Assigned task → In the entries below, find the lines that contain the word "relaxed" and copy them.

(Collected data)
Si 7.687 13.453 7.287
Si 11.531 13.453 7.287
Si 1.922 1.953 8.643
Si 5.766 1.953 8.643
Si 9.61 1.954 8.644
Si 13.453 1.955 8.644
Si 1.922 5.734 8.643
Si 5.766 5.734 8.643
Si 9.609 5.733 8.644
Si 13.452 5.734 8.644
Si 1.922 9.643 8.645
Si 5.766 9.643 8.645
Si 9.609 9.643 8.645
Si 13.453 9.643 8.645
Si 1.922 13.418 8.645
Si 5.766 13.417 8.644
Si 9.609 13.419 8.645
Si 13.453 13.419 8.644
Si 1.923 -0.001 9.918
Si 9.611 -0.001 9.919
Si 13.451 -0.001 9.916
Si 1.92 7.688 9.918
Si 5.767 7.689 9.918
Si 9.609 7.688 9.919
Si 13.451 7.688 9.919
Si 5.769 15.372 9.916
Si 1.921 3.843 10.081
Si 5.769 3.844 10.081
Si 9.611 3.844 10.085
Si 13.451 3.845 10.083
Si 1.923 11.531 10.089
Si 5.766 11.531 10.09
Si 9.608 11.53 10.089
Si 13.453 11.531 10.088
Si -0.002 -0.001 11.231
Si 7.689 -0.001 11.234
Si 11.532 0 11.236
Si 3.844 7.691 11.23
Si 7.687 7.687 11.236
Si 11.53 7.687 11.236
Si 15.373 7.689 11.235
Si 3.849 15.367 11.23
Si 3.846 3.844 11.475
Si 7.69 3.843 11.484
Si 11.531 3.844 11.489
Si 15.373 3.846 11.481
Si 0.001 11.531 11.491
Si 3.845 11.531 11.494
Si 7.686 11.53 11.493
Si 11.531 11.53 11.491
Si 3.855 1.814 12.71
Si 7.691 1.814 12.724
Si 11.532 1.813 12.73
Si 15.372 1.816 12.718
Si 3.844 5.872 12.714
Si 7.689 5.872 12.725
Si 11.529 5.874 12.729
Si 15.371 5.873 12.725
Si 0.001 9.499 12.732
Si 3.845 9.496 12.732
Si 7.685 9.496 12.734
Si 11.53 9.498 12.731
Si 0.002 13.565 12.728
Si 3.847 13.564 12.737
Si 7.687 13.564 12.731
Si 11.532 13.563 12.731
Si 1.929 1.208 13.913
Si 5.77 1.21 13.944
Si 13.456 1.205 13.948
Si 1.923 6.481 13.932
Si 5.763 6.471 13.939
Si 9.61 14.172 13.95
Si 13.456 14.172 13.949
Si 9.61 1.206 13.95
Si 9.607 6.48 13.951
Si 13.452 6.481 13.95
Si 1.923 8.888 13.952
Si 5.764 8.88 13.954
Si 9.609 8.888 13.952
Si 13.453 8.89 13.951
Si 1.921 14.175 13.952
Si 5.769 14.175 13.957
H 9.607 1.744 15.343
H 13.458 1.74 15.343
H 1.948 1.783 15.287
H 5.77 1.768 15.329
H 1.929 5.927 15.316
H 5.752 5.909 15.32
H 9.606 5.941 15.344
H 13.449 5.944 15.343
H 1.925 9.416 15.348
H 9.609 9.424 15.345
H 13.453 9.424 15.345
H 5.775 13.64 15.35
H 9.61 13.637 15.344
H 13.458 13.64 15.344
H 1.909 13.651 15.348
H 5.761 9.411 15.35
H 3.351 3.908 15.919
H 0.335 3.586 16.015
O 3.752 0.119 16.968
H 0.95 1.319 17.042
C 3.209 3.817 16.986
C 0.034 3.941 17.004
H 0.191 5.02 17.043
H 14.34 3.75 17.129
C 3.833 1.124 17.511
O 1.75 7.293 17.824
C 2.285 3.541 17.919
C 0.6 1.709 17.998
O 6.868 3.05 17.957
O 6.058 6.261 18.035
H 14.906 1.498 18.08
C 5.75 2.886 18.119
C 0.825 3.225 18.109
C 2.411 6.39 18.062
C 5.038 5.775 18.193
Co 3.993 2.658 18.334
Co 3.435 5.035 18.484
H 1.118 1.178 18.799
C 0.338 3.691 19.482
H 14.666 3.412 19.621
H 0.417 4.775 19.58
C 3.704 2.144 20.018
H 0.921 3.231 20.282
C 3.228 5.085 20.252
O 3.485 1.801 21.086
O 3.096 5.112 21.386

A slab (C12Co2H58O6Si112), relaxed in r2SCAN+rVV10 with the first 64 atoms held:
190
Lattice="15.3747 0 0 0 15.3747 0 0 0 34" pbc="T T F"
H 1.139 0 5.006
H 2.704 0 5.006
H 4.983 0 5.006
H 6.548 0 5.006
H 8.827 0 5.006
H 10.392 0 5.006
H 12.671 0 5.006
H 14.235 0 5.006
H 1.137 3.844 5
H 2.707 3.844 5
H 4.98 3.844 5
H 6.551 3.844 5
H 8.824 3.844 5
H 10.395 3.844 5
H 12.668 3.844 5
H 14.238 3.844 5
H 1.139 7.687 5.006
H 2.704 7.687 5.006
H 4.983 7.687 5.006
H 6.548 7.687 5.006
H 8.827 7.687 5.006
H 10.392 7.687 5.006
H 12.671 7.687 5.006
H 14.235 7.687 5.006
H 1.137 11.531 5
H 2.707 11.531 5
H 4.98 11.531 5
H 6.551 11.531 5
H 8.824 11.531 5
H 10.395 11.531 5
H 12.668 11.531 5
H 14.238 11.531 5
Si 0 0 5.928
Si 3.844 0 5.928
Si 7.687 0 5.928
Si 11.531 0 5.928
Si 0 3.844 5.928
Si 3.844 3.844 5.928
Si 7.687 3.844 5.928
Si 11.531 3.844 5.928
Si 0 7.687 5.928
Si 3.844 7.687 5.928
Si 7.687 7.687 5.928
Si 11.531 7.687 5.928
Si 0 11.531 5.928
Si 3.844 11.531 5.928
Si 7.687 11.531 5.928
Si 11.531 11.531 5.928
Si 0 1.922 7.287
Si 3.844 1.922 7.287
Si 7.687 1.922 7.287
Si 11.531 1.922 7.287
Si 0 5.766 7.287
Si 3.844 5.766 7.287
Si 7.687 5.766 7.287
Si 11.531 5.766 7.287
Si 0 9.609 7.287
Si 3.844 9.609 7.287
Si 7.687 9.609 7.287
Si 11.531 9.609 7.287
Si 0 13.453 7.287
Si 3.844 13.453 7.287
Si 7.687 13.453 7.287
Si 11.531 13.453 7.287
Si 1.921 1.954 8.644
Si 5.765 1.954 8.643
Si 9.609 1.954 8.642
Si 13.453 1.955 8.644
Si 1.922 5.734 8.644
Si 5.765 5.735 8.643
Si 9.609 5.735 8.643
Si 13.453 5.735 8.644
Si 1.922 9.642 8.646
Si 5.765 9.644 8.645
Si 9.61 9.645 8.644
Si 13.453 9.643 8.646
Si 1.922 13.417 8.645
Si 5.765 13.418 8.645
Si 9.609 13.419 8.645
Si 13.453 13.418 8.644
Si 5.762 -0.002 9.917
Si 9.608 0 9.917
Si 13.453 -0.001 9.916
Si 1.923 7.687 9.921
Si 5.765 7.689 9.918
Si 9.612 7.691 9.916
Si 13.455 7.688 9.92
Si 1.918 15.372 9.916
Si 1.919 3.844 10.083
Si 5.762 3.845 10.08
Si 9.611 3.844 10.08
Si 13.455 3.845 10.083
Si 1.923 11.529 10.09
Si 5.766 11.531 10.091
Si 9.608 11.531 10.09
Si 13.452 11.531 10.09
Si 11.531 -0.001 11.231
Si 15.373 -0.001 11.234
Si 0.002 7.687 11.237
Si 3.845 7.686 11.238
Si 7.69 7.695 11.229
Si 11.533 7.689 11.235
Si 3.839 15.37 11.231
Si 7.685 15.372 11.232
Si -0.001 3.845 11.487
Si 3.841 3.845 11.481
Si 7.687 3.846 11.474
Si 11.533 3.848 11.48
Si 0 11.53 11.492
Si 3.845 11.527 11.495
Si 7.687 11.53 11.495
Si 11.529 11.532 11.493
Si 3.832 1.813 12.715
Si 7.68 1.819 12.714
Si 11.537 1.818 12.715
Si 15.372 1.813 12.725
Si 0.002 5.874 12.731
Si 3.845 5.87 12.727
Si 7.692 5.876 12.709
Si 11.535 5.874 12.726
Si 0.002 9.498 12.733
Si 3.848 9.494 12.737
Si 7.686 9.497 12.736
Si 11.531 9.499 12.732
Si -0.001 13.563 12.73
Si 3.841 13.562 12.731
Si 7.686 13.566 12.734
Si 11.529 13.567 12.732
Si 1.918 1.208 13.948
Si 5.753 1.207 13.927
Si 9.609 1.221 13.923
Si 13.45 1.209 13.947
Si 5.776 6.469 13.935
Si 9.609 6.48 13.935
Si 13.452 14.176 13.95
Si 1.925 6.478 13.953
Si 13.454 6.48 13.951
Si 1.924 8.887 13.954
Si 5.768 8.879 13.961
Si 9.609 8.888 13.953
Si 13.454 8.889 13.95
Si 1.92 14.174 13.951
Si 5.762 14.176 13.95
Si 9.608 14.185 13.952
H 13.445 1.749 15.339
H 1.917 1.751 15.338
H 5.739 1.755 15.312
H 9.607 1.794 15.301
H 1.924 5.939 15.345
H 5.808 5.89 15.306
H 9.597 5.931 15.321
H 13.45 5.943 15.344
H 1.922 9.422 15.348
H 9.611 9.416 15.349
H 13.453 9.424 15.344
H 1.919 13.639 15.345
H 13.451 13.642 15.344
H 5.764 13.653 15.349
H 5.769 9.409 15.356
H 9.609 13.664 15.352
H 7.331 3.476 15.921
H 7.761 0.519 16.526
C 7.34 3.496 17
O 10.971 4.29 17.253
O 7.72 7.288 17.329
H 9.939 1.527 17.405
C 7.434 0.343 17.553
H 6.344 0.385 17.578
O 3.948 1.871 17.585
C 9.912 4.404 17.671
O 4.532 6.248 17.666
C 7.948 6.241 17.728
H 7.741 14.711 17.845
C 4.758 2.625 17.876
C 5.11 5.292 17.903
C 7.609 2.745 18.08
Co 8.287 4.583 18.296
C 9.589 1.285 18.409
Co 5.97 3.792 18.356
C 8.058 1.374 18.506
H 9.905 0.266 18.643
H 10.065 1.964 19.117
C 7.635 1.072 19.943
H 6.549 1.046 20.036
C 8.629 4.654 20.043
C 5.776 3.731 20.128
H 8.027 0.099 20.247
H 8.022 1.824 20.633
O 8.858 4.675 21.162
O 5.653 3.696 21.262

The free adsorbate (C12Co2H10O6), relaxed in r2SCAN+rVV10:
30
C12Co2H10O6
C -1.688 -1.797 -0.598
C -1.468 -0.337 -0.176
C -2.29 0.578 -1.096
C -1.919 -0.15 1.271
C -0.015 -0.004 -0.35
C 0.914 0.201 -1.296
Co 1.686 -0.86 0.138
C 1.413 -1.256 1.855
O 1.23 -1.525 2.95
C 3.45 -0.681 -0.056
O 4.577 -0.564 -0.192
C 1.516 -2.436 -0.602
O 1.425 -3.459 -1.104
Co 1.133 1.523 0.107
C 0.17 2.851 -0.498
O -0.435 3.736 -0.895
C 0.883 1.714 1.86
O 0.722 1.824 2.986
C 2.749 2.192 -0.258
O 3.774 2.62 -0.52
H -2.754 -2.031 -0.56
H -1.165 -2.48 0.073
H -1.334 -1.972 -1.616
H -1.974 0.477 -2.135
H -3.347 0.309 -1.029
H -2.192 1.623 -0.803
H -1.333 -0.77 1.951
H -1.817 0.891 1.58
H -2.969 -0.434 1.374
H 1.056 0.217 -2.365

Answer space →
A slab (C12Co2H58O6Si112), relaxed in r2SCAN+rVV10 with the first 64 atoms held:
The free adsorbate (C12Co2H10O6), relaxed in r2SCAN+rVV10:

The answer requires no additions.